▶ [Work to complete] Your task is to copy every line of the entries that contains "OMat".

▶ [Extracted information]

Computed values

chalcopyrite magnesium silicon arsenide was studied in PET-OMat-S (machine-learned potential) (remark: without LO-TO splitting), where its highest optical phonon frequency at Γ equals 377 cm-1.
Within PET-OMat-S (machine-learned potential), Mg₃V₂As₃ in R32 (remark: without LO-TO splitting) is found to have a highest optical phonon frequency at Γ of 360 cm-1.
Within GGA-PBEsol, HgSTe₄ in Pmmn (remark: doubtful) is found to have a density of electronic states g(E) within roughly 0.4 eV on either side of the Fermi level of 0.632 states/eV per atom.
Within GGA-PBEsol, VMoN2 in P-3m1 (-2.4% biaxial strain in the (0001) plane) is found to have an a-axis lattice constant of 2.716 Å, a c lattice constant of 5.506 Å, a density of 8.259 g/cc, an average nearest-neighbor distance of 2.060 Å, a shortest N–X distance (X in the first shell) of 2.033 Å and a maximum first-shell N–neighbour separation r_max of 2.141 Å.
Within PET-MAD-S 1.6 (machine-learned potential), Pb₃C₂Ge in I4̄m2 is found to have a GH of 24.96 GPa, an isotropic Young's modulus in the Voigt–Reuss–Hill (VRH) scheme of 66.48 GPa, a C11 of 149.6 GPa, a C12 of 22.32 GPa, a C13 of 38.83 GPa and a C33 of 98.19 GPa.
Within GGA-PBE, Ca₂CdGe in Fmmm (+1% uniaxial strain along [001]) is found to have a maximum first-shell Ge–neighbour separation r_max of 3.304 Å and an average strain perpendicular to the loading direction of -0.207 %.
Within r2SCAN+D3(BJ), ordered GaSe₀.₆₂₅S₀.₃₇₅ in Cm is found to have a V/N of 23.4 Å3/atom.
BiGaSb₂Te₆ in R3m was studied in vdW-DF-cx (remark: doubtful: it includes the strain energy of another functional's geometry), where its E_form equals -0.14 eV per atom.
Within DFT-LDA, ordered CdTe₀.₅S₀.₅ in Cm is found to have an E_form of -0.50 eV per atom.
Within PET-OMat-S+D3(BJ) (machine-learned potential), ordered In₀.₅Ga₀.₅As in P3m1 (-0.75% biaxial strain in the (11-20) plane) (remark: without LO-TO splitting) is found to have a highest optical phonon frequency at Γ of 246 cm-1.
Within PET-OMAD-S (machine-learned potential), ZrWO₄F₂ in Pmmm is found to have a GH of 70.58 GPa and an isotropic Young's modulus in the Voigt–Reuss–Hill (VRH) scheme of 182.4 GPa.
zinc-blende ZnS in F-43m was studied in revPBE+D3(BJ), where its GH equals 31.67 GPa, its isotropic Young's modulus in the Voigt–Reuss–Hill (VRH) scheme equals 83.74 GPa, its C11 equals 102.9 GPa, its C12 equals 66.32 GPa and its C44 equals 45.74 GPa. As measured, ZnS (F-43m) has a shear modulus of 33 GPa (cubic, 293 K, polycrystal average from single-crystal data), a Young's modulus of 74 GPa (polycrystal, CVD, treated at high temperature and pressure), a C11 of 104.6 GPa (cubic, 293 K), a C12 of 65 GPa (sphalerite, single crystal, 298 K) and a C44 of 45.1 GPa (cubic, single crystal, 302 K).
Within r²SCAN, ordered W₀.₂₅Mo₀.₇₅Te₂ in Pmm2 (remark: doubtful) is found to have a harmonic mean of the directional hole effective masses of 1.360 m_e.
Sb₂Te₃ (antimony telluride) in R3̄m was studied in PET-OMat-S+D3(BJ) (machine-learned potential), where its C44 equals 22.54 GPa.
Within GGA-PBEsol, Ba₂ZrGeO₆ in Amm2 (on the lattice of Pb2ZrGeO6) is found to have a theoretical minimum direct band gap of 3.030 eV.
K₂InBiI₆ in Fm3̄m (at 4.5 GPa) was studied in r²SCAN, where its theoretical band-gap energy equals 0.00 eV.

▶ [Exercise result]
chalcopyrite magnesium silicon arsenide was studied in PET-OMat-S (machine-learned potential) (remark: without LO-TO splitting), where its highest optical phonon frequency at Γ equals 377 cm-1.
Within PET-OMat-S (machine-learned potential), Mg₃V₂As₃ in R32 (remark: without LO-TO splitting) is found to have a highest optical phonon frequency at Γ of 360 cm-1.
Within PET-OMat-S+D3(BJ) (machine-learned potential), ordered In₀.₅Ga₀.₅As in P3m1 (-0.75% biaxial strain in the (11-20) plane) (remark: without LO-TO splitting) is found to have a highest optical phonon frequency at Γ of 246 cm-1.
Sb₂Te₃ (antimony telluride) in R3̄m was studied in PET-OMat-S+D3(BJ) (machine-learned potential), where its C44 equals 22.54 GPa.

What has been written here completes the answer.